Task instructions
Report the tally of lines in the material below that have the string "moment", with no other output.
── Supplied material ──
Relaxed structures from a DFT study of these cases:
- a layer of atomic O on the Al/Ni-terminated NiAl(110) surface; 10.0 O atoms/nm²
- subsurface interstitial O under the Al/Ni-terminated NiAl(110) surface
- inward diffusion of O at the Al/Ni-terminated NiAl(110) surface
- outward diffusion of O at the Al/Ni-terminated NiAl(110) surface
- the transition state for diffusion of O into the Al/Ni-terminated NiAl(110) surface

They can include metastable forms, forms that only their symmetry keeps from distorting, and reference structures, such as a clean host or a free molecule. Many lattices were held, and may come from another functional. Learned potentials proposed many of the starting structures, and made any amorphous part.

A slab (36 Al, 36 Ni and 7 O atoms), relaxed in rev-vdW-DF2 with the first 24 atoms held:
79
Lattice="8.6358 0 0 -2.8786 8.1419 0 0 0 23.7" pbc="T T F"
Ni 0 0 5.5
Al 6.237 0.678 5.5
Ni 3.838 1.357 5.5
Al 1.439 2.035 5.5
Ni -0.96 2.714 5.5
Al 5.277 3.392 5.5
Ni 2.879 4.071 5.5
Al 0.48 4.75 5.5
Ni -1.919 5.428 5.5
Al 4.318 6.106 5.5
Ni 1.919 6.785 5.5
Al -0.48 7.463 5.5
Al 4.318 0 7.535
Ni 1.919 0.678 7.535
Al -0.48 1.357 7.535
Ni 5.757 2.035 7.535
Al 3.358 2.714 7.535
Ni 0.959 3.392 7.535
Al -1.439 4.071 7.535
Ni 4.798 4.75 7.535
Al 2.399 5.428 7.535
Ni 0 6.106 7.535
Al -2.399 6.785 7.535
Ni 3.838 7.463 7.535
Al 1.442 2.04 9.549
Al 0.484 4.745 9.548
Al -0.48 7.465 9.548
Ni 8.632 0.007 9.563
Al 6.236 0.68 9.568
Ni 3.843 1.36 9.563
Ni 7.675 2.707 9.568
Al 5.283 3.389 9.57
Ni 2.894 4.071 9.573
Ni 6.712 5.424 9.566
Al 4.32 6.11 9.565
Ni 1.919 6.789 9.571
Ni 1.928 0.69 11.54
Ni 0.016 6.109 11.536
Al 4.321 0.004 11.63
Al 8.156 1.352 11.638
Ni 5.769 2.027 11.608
───
── Supplied material ──
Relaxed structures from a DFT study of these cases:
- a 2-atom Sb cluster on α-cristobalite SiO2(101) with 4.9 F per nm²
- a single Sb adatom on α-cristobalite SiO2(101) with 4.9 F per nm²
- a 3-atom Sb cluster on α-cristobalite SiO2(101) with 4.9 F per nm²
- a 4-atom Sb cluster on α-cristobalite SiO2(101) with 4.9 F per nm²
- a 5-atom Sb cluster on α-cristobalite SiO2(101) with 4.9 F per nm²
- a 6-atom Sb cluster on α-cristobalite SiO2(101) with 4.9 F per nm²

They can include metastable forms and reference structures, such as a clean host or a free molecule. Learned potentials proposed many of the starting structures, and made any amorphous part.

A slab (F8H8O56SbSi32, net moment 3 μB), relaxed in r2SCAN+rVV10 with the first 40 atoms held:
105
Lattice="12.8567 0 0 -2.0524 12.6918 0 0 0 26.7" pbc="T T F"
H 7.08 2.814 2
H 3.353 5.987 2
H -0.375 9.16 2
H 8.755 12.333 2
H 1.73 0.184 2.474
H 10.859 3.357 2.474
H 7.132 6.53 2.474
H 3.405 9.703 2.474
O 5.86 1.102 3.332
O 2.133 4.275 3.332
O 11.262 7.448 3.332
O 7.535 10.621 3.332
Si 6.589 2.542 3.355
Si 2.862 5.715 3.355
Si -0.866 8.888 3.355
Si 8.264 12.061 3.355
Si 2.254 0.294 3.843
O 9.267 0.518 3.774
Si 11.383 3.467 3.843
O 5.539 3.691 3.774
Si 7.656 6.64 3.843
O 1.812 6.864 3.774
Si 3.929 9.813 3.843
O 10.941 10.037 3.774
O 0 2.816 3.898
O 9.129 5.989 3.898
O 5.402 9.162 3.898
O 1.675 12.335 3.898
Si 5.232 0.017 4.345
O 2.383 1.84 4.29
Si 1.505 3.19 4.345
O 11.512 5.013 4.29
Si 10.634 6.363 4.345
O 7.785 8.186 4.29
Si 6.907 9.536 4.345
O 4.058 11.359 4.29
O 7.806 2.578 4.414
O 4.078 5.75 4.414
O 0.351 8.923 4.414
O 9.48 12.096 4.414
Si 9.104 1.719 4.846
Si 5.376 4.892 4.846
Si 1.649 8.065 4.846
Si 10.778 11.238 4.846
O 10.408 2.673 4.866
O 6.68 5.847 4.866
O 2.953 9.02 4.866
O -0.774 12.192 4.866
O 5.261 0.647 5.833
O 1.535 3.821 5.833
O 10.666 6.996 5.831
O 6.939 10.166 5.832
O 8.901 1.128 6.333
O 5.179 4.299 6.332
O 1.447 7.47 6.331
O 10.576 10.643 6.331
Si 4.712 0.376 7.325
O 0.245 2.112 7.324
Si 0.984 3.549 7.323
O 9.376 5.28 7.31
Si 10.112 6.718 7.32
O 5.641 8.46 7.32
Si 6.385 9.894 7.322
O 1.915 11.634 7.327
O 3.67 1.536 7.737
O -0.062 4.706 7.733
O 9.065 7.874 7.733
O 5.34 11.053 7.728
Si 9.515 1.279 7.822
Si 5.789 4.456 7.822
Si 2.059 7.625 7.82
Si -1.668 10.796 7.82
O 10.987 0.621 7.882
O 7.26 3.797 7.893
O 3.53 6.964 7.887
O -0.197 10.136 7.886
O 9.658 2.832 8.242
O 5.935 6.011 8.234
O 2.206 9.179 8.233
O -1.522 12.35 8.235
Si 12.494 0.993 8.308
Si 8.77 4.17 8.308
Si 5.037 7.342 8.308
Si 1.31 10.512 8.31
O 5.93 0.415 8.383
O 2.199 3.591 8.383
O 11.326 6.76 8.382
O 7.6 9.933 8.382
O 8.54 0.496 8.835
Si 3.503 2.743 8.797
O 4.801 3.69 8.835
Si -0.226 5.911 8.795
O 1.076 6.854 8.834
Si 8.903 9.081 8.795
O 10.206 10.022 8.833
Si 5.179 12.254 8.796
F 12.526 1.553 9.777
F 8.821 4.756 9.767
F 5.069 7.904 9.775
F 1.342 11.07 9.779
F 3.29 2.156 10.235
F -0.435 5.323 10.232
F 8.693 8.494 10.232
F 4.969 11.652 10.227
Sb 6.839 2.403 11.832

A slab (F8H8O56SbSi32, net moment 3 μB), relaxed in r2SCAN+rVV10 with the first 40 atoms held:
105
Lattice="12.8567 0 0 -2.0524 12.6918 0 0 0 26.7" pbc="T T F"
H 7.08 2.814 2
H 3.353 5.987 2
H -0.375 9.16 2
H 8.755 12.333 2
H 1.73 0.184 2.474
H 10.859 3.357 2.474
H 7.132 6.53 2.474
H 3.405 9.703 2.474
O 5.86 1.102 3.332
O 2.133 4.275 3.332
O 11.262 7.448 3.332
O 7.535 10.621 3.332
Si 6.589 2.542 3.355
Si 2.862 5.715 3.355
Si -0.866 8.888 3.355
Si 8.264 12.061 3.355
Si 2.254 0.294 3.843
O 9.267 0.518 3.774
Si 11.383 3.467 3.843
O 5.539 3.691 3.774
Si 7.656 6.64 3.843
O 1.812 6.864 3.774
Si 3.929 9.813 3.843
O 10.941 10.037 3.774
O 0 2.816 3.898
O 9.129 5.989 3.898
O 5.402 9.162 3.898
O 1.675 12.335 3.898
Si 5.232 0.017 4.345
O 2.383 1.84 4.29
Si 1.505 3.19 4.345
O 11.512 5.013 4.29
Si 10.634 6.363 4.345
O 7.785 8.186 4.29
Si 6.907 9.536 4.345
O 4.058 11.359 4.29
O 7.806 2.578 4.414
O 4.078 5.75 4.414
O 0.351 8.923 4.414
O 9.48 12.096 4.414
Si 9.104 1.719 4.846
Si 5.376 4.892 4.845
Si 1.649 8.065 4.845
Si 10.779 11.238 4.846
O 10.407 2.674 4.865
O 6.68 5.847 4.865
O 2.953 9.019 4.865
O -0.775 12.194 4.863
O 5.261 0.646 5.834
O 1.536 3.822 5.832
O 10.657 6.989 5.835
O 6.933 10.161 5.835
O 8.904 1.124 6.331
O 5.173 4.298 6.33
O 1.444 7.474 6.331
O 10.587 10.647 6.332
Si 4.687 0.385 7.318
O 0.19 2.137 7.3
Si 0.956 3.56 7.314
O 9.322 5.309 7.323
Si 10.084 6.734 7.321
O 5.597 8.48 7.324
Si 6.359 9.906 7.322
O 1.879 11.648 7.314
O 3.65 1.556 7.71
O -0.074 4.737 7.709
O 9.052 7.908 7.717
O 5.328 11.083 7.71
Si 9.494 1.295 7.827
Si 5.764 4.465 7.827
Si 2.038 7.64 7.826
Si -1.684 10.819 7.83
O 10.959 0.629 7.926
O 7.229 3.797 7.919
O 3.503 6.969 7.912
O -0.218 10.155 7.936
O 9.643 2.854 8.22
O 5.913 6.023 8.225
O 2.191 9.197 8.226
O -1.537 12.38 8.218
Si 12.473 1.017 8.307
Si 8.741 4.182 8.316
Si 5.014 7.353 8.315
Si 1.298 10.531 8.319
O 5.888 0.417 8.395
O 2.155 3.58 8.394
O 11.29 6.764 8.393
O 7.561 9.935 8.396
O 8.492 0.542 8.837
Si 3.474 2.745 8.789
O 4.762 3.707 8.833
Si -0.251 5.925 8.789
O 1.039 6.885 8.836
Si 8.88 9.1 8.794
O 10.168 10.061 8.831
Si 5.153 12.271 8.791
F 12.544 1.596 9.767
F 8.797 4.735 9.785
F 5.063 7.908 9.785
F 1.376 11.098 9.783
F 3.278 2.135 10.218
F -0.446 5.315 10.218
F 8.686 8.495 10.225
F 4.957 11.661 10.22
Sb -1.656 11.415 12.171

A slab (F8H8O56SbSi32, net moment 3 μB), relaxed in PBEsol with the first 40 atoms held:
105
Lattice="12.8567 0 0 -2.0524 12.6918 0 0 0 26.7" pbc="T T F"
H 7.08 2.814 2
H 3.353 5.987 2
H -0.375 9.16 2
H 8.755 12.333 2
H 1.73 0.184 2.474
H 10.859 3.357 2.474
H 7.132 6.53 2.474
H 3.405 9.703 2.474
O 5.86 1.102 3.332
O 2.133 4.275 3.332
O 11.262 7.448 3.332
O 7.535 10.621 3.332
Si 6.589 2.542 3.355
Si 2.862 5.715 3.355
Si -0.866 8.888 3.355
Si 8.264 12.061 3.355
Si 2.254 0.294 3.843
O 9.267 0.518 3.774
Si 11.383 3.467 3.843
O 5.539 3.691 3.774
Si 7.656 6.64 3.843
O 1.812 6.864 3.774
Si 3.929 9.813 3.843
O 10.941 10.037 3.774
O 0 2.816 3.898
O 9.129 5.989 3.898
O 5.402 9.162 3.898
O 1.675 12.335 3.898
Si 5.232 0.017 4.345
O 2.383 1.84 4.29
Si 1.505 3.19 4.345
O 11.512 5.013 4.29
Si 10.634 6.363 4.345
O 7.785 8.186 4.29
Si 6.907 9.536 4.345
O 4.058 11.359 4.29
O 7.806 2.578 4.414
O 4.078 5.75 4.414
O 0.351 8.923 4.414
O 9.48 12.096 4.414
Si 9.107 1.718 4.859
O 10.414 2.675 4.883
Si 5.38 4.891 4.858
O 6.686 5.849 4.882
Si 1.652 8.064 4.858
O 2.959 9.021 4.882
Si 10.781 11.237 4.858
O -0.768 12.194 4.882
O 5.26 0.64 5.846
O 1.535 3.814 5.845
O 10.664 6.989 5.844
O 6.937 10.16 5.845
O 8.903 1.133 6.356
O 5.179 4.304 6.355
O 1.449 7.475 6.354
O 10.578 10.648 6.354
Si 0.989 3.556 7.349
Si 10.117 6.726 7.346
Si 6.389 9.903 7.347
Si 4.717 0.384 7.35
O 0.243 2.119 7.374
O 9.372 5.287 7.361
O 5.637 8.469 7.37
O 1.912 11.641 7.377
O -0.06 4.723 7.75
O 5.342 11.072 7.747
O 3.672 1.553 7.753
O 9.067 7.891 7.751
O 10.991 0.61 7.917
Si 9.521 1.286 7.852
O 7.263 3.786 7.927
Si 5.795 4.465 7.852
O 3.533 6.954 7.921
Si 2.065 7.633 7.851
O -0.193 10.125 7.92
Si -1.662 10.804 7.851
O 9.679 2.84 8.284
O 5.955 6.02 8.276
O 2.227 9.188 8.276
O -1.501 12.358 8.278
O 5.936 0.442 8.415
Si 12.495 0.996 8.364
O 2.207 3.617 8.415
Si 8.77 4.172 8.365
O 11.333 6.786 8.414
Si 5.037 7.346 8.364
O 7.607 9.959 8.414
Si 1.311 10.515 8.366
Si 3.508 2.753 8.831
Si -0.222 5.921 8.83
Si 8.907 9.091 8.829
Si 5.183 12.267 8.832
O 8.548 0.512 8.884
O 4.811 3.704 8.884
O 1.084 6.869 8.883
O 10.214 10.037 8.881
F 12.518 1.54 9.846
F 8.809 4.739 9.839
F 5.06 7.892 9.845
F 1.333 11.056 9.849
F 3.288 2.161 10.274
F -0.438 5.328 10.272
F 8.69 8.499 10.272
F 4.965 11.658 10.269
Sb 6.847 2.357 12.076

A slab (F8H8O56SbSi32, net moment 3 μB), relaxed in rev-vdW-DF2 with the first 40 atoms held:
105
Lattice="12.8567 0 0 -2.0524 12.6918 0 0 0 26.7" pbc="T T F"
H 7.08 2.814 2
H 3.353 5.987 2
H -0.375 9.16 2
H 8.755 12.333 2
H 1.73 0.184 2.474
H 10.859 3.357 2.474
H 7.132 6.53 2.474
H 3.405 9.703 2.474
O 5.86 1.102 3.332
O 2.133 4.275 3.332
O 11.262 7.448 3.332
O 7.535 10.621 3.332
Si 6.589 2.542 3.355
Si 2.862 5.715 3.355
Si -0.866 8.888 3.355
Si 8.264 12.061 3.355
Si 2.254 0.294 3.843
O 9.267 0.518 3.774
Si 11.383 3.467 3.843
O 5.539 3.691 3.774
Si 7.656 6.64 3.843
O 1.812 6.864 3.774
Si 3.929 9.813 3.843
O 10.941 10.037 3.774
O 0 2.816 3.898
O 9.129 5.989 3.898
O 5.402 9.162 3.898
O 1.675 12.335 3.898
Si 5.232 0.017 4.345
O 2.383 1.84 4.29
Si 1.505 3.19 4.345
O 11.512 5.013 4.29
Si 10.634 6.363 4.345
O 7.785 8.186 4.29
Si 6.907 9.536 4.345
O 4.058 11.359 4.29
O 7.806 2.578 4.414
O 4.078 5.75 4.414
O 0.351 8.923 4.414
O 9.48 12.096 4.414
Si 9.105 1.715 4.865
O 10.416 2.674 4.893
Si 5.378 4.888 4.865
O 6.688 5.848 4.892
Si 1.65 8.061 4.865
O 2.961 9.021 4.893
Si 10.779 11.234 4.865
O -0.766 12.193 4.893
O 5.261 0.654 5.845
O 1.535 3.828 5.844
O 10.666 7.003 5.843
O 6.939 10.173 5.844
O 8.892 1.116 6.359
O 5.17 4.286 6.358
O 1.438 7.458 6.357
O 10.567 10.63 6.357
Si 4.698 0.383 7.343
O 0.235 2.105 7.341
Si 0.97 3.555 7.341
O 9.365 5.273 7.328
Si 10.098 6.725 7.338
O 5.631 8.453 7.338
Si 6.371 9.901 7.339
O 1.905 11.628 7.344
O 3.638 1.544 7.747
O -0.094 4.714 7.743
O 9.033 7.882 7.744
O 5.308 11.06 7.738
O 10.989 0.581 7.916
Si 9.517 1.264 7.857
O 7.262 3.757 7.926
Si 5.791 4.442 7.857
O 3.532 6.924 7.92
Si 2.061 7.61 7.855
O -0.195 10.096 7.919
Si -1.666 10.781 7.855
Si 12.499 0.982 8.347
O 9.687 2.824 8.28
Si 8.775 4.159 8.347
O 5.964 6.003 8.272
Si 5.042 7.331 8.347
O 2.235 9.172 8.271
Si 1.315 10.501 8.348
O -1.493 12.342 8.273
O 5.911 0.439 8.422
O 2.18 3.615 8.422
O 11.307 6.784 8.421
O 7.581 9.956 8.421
───
Output
4